* **WORK ORDER**:
Of the entries below, return exactly those lines that fall between the one containing "Learned estimates of" and the one containing "ordered Hg0.125Cd0.875Te (F-43m), Te-site", the two end lines included.

* **SUPPLIED ENTRIES**:
=====
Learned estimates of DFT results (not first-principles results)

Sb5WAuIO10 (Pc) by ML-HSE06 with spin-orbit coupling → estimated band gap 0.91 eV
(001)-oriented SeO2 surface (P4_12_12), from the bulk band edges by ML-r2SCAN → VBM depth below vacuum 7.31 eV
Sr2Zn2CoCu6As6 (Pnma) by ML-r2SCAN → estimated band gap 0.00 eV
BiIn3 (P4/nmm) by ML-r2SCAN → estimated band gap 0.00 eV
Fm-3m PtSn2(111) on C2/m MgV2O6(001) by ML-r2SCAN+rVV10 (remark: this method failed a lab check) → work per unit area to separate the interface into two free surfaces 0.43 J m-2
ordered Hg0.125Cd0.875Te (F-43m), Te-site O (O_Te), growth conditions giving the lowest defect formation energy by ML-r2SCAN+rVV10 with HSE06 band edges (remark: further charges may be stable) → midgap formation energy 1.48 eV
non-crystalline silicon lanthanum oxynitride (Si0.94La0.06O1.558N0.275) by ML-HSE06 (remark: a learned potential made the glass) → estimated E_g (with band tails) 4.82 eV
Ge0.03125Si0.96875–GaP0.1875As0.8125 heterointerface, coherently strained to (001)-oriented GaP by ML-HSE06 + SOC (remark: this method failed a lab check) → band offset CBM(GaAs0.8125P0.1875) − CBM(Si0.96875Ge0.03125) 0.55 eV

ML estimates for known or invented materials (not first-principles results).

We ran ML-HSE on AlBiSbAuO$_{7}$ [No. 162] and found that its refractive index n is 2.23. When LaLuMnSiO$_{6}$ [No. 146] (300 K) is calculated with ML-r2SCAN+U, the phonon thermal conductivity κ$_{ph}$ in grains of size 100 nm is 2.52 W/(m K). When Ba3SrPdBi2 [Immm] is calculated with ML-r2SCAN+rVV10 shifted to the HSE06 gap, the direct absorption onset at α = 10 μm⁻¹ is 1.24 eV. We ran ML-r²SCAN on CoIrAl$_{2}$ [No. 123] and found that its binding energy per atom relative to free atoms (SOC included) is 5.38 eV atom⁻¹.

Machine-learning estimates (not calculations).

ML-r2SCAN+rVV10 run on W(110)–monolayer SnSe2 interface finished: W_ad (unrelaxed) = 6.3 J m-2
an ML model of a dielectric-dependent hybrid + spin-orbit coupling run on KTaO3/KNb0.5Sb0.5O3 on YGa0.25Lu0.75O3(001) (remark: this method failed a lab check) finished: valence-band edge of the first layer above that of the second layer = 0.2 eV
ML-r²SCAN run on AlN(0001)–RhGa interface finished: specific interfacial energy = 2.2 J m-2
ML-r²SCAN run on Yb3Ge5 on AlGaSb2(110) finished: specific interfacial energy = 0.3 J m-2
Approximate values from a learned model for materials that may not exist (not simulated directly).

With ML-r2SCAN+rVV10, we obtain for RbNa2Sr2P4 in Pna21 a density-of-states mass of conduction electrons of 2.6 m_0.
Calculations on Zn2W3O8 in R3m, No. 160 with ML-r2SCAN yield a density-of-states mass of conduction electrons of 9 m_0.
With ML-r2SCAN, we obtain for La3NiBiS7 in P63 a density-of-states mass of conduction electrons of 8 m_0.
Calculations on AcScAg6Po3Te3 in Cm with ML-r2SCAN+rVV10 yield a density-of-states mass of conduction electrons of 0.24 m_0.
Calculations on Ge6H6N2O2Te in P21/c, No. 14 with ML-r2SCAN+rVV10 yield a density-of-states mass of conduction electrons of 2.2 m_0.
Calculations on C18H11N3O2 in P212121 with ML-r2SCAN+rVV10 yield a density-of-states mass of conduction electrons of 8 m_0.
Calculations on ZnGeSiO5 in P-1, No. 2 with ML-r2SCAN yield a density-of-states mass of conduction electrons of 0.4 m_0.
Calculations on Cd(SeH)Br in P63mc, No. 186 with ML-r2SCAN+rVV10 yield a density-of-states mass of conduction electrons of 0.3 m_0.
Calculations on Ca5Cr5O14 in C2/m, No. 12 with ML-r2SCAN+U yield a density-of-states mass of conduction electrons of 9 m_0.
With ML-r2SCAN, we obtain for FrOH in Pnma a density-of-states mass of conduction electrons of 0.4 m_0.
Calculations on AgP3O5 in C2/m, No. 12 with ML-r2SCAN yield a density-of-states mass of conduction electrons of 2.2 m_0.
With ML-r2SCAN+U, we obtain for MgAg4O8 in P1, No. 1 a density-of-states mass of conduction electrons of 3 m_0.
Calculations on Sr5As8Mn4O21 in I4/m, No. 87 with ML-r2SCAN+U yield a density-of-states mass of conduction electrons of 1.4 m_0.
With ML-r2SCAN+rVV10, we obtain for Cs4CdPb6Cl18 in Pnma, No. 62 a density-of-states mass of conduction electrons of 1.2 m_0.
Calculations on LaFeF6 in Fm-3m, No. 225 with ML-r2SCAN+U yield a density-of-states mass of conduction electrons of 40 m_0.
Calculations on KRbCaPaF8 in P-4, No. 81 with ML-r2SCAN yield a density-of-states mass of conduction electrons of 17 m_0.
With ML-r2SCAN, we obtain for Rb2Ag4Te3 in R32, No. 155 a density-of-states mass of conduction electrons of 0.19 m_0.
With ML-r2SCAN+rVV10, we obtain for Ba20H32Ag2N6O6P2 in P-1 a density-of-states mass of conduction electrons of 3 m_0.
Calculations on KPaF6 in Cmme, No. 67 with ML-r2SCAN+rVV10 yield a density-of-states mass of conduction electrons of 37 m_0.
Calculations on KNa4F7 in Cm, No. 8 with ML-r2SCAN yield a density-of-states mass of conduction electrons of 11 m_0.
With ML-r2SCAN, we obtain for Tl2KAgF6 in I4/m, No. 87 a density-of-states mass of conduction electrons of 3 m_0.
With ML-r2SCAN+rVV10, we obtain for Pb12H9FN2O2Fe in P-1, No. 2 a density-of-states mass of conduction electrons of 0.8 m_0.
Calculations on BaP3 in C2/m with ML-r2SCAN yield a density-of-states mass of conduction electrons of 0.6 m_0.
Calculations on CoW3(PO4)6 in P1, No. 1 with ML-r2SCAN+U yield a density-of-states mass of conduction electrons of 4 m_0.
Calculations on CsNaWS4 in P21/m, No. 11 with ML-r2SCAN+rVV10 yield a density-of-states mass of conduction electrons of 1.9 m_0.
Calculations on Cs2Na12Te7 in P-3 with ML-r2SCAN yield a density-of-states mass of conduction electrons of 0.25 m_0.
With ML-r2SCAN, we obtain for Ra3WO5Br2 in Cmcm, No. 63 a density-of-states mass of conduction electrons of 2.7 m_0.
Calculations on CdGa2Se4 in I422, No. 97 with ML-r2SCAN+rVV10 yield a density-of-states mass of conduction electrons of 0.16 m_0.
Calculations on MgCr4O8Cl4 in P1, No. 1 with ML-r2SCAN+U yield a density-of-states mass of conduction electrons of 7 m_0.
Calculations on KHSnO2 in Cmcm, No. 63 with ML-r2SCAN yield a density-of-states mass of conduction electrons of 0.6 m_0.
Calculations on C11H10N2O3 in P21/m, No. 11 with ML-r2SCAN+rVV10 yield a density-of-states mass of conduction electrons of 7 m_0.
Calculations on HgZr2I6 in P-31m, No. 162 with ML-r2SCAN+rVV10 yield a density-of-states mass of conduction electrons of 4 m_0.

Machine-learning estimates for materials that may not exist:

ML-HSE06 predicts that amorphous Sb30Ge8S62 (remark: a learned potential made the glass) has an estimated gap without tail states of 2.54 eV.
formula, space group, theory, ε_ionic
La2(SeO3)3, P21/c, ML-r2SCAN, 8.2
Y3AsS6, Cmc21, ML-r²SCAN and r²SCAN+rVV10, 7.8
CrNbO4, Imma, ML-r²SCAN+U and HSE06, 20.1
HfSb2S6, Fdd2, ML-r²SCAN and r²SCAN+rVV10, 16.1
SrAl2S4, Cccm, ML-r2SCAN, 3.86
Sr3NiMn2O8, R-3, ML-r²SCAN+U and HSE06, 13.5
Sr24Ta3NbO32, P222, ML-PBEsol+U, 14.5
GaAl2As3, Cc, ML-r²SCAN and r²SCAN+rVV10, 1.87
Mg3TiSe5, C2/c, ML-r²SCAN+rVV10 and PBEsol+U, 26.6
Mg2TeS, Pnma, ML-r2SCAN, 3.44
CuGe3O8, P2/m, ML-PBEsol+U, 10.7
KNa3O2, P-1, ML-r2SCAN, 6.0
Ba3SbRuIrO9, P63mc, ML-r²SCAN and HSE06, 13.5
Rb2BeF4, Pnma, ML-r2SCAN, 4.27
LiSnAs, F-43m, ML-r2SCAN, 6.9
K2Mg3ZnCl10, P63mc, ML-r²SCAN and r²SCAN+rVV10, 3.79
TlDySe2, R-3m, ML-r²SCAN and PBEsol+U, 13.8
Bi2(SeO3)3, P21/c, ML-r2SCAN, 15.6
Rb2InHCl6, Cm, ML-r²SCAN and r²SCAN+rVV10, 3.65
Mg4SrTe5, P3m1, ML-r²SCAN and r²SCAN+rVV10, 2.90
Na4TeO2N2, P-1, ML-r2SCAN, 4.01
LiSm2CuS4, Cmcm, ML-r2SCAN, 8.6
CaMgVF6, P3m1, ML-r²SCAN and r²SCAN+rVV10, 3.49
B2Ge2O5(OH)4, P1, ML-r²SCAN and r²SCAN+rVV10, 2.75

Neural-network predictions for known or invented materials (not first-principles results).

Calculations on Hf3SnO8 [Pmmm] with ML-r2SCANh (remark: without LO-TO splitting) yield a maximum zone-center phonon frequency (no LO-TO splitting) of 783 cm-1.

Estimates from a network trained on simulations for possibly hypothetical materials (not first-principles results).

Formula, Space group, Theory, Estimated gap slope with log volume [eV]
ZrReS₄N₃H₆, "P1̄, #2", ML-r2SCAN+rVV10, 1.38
=====
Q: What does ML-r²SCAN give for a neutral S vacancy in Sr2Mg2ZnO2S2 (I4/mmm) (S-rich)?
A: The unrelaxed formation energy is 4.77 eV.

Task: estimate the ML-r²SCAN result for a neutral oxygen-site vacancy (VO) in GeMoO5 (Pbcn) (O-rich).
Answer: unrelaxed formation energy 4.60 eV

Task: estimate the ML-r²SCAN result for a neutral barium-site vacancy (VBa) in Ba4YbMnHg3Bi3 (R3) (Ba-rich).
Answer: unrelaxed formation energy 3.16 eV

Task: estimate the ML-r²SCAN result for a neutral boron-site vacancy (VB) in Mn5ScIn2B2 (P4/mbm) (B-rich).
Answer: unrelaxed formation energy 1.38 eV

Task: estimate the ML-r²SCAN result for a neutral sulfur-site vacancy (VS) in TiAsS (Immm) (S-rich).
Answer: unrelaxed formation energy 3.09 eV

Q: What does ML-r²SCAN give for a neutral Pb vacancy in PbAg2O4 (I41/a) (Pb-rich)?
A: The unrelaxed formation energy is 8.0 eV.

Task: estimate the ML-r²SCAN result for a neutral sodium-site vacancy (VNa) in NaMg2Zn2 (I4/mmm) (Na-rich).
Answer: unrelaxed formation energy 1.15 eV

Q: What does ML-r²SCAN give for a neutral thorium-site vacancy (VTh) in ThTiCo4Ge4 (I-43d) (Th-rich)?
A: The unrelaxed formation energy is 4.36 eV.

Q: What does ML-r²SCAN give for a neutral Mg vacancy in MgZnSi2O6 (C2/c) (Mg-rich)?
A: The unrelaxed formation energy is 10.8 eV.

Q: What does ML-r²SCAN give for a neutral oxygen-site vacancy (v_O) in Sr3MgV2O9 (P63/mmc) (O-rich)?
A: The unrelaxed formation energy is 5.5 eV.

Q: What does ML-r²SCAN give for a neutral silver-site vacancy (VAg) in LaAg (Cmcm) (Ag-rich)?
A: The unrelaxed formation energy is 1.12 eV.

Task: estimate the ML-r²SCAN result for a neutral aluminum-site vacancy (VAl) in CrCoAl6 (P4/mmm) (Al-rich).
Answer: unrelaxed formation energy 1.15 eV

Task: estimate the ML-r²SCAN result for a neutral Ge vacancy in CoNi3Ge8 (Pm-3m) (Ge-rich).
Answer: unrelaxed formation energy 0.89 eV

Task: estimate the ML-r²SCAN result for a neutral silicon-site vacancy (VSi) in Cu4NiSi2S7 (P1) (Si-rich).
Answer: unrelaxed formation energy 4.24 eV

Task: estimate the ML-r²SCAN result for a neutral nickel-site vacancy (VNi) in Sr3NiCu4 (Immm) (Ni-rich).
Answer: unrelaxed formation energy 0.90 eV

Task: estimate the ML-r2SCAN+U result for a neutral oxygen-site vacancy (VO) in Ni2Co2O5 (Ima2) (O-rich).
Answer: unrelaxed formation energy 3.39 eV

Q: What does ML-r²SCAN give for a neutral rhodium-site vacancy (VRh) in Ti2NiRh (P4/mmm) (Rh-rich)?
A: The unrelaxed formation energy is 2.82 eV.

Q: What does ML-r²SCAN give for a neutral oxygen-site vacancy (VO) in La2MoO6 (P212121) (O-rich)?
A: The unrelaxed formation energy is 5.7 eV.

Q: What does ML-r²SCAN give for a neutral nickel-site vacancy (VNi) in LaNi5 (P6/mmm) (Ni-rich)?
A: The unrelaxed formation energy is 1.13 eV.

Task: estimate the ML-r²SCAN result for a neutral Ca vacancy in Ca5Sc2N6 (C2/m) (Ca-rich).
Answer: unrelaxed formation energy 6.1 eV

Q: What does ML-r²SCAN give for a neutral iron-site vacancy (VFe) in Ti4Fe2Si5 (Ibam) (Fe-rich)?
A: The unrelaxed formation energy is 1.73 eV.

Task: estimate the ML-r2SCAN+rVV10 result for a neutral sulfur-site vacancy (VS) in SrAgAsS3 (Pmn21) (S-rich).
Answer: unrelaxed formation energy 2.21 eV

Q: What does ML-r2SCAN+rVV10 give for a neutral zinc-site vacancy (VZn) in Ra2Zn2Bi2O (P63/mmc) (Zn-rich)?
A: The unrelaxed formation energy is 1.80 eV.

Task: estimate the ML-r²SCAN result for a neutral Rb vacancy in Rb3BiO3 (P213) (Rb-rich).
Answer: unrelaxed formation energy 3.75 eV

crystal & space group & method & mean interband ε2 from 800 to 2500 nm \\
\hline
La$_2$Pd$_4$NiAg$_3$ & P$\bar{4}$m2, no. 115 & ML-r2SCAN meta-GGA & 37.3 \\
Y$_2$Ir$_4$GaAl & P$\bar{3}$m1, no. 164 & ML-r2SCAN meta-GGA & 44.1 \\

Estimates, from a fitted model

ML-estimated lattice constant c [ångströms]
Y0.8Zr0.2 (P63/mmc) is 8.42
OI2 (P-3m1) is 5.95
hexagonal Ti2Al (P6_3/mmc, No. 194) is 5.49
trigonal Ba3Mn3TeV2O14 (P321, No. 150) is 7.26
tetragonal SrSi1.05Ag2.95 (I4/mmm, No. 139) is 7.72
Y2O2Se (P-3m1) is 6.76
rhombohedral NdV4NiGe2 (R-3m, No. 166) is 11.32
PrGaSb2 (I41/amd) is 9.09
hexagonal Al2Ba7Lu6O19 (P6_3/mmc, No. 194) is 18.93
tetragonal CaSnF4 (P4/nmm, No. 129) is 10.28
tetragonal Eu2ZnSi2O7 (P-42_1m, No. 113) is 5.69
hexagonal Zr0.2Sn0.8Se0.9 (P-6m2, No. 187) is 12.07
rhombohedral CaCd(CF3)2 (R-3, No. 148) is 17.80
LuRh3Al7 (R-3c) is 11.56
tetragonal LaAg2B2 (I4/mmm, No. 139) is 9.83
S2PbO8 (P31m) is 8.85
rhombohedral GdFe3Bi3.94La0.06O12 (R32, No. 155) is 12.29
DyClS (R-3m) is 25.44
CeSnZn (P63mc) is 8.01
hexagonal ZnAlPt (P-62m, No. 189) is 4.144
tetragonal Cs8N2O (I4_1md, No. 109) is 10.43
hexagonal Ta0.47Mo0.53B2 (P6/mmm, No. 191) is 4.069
=====
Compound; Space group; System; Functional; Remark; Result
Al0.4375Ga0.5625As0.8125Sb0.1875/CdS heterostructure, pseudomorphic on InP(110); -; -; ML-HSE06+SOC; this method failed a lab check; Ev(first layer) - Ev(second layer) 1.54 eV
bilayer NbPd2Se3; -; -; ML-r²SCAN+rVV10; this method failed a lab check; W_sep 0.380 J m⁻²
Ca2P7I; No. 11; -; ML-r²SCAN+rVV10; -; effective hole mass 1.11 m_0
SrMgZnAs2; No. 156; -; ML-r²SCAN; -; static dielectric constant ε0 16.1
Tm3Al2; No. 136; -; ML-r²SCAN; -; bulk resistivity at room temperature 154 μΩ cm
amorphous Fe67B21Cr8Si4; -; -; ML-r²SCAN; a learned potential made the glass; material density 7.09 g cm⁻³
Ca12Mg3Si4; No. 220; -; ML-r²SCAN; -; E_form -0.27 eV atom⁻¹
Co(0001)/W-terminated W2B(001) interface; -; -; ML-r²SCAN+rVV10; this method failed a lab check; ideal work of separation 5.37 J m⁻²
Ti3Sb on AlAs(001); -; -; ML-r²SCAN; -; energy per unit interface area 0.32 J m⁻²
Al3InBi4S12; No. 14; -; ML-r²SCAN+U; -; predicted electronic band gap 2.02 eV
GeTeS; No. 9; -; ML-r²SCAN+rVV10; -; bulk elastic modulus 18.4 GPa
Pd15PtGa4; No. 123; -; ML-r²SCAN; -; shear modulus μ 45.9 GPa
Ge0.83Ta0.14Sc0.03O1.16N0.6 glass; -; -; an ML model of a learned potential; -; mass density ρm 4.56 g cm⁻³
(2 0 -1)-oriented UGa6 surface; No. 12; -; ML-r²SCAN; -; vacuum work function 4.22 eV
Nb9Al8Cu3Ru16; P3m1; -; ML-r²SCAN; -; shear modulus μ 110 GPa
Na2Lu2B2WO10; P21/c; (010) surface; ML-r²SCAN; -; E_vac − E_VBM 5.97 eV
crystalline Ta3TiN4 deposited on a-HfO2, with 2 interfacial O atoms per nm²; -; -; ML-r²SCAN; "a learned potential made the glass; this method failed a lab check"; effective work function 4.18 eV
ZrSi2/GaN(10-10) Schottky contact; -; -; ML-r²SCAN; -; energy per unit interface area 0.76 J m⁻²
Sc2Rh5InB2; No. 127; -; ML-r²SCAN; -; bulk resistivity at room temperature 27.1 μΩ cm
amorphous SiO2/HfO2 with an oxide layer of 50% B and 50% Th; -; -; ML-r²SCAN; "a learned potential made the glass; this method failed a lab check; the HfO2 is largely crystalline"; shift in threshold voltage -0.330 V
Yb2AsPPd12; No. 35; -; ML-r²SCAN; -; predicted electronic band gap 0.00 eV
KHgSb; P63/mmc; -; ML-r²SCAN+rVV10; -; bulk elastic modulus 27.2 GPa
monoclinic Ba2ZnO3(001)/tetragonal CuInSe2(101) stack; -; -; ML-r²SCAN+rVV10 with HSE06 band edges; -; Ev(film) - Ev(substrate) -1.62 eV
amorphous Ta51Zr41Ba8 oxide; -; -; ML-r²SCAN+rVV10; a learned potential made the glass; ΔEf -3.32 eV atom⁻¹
=====
* **TASK OUTPUT**:
Learned estimates of DFT results (not first-principles results)

Sb5WAuIO10 (Pc) by ML-HSE06 with spin-orbit coupling → estimated band gap 0.91 eV
(001)-oriented SeO2 surface (P4_12_12), from the bulk band edges by ML-r2SCAN → VBM depth below vacuum 7.31 eV
Sr2Zn2CoCu6As6 (Pnma) by ML-r2SCAN → estimated band gap 0.00 eV
BiIn3 (P4/nmm) by ML-r2SCAN → estimated band gap 0.00 eV
Fm-3m PtSn2(111) on C2/m MgV2O6(001) by ML-r2SCAN+rVV10 (remark: this method failed a lab check) → work per unit area to separate the interface into two free surfaces 0.43 J m-2
ordered Hg0.125Cd0.875Te (F-43m), Te-site O (O_Te), growth conditions giving the lowest defect formation energy by ML-r2SCAN+rVV10 with HSE06 band edges (remark: further charges may be stable) → midgap formation energy 1.48 eV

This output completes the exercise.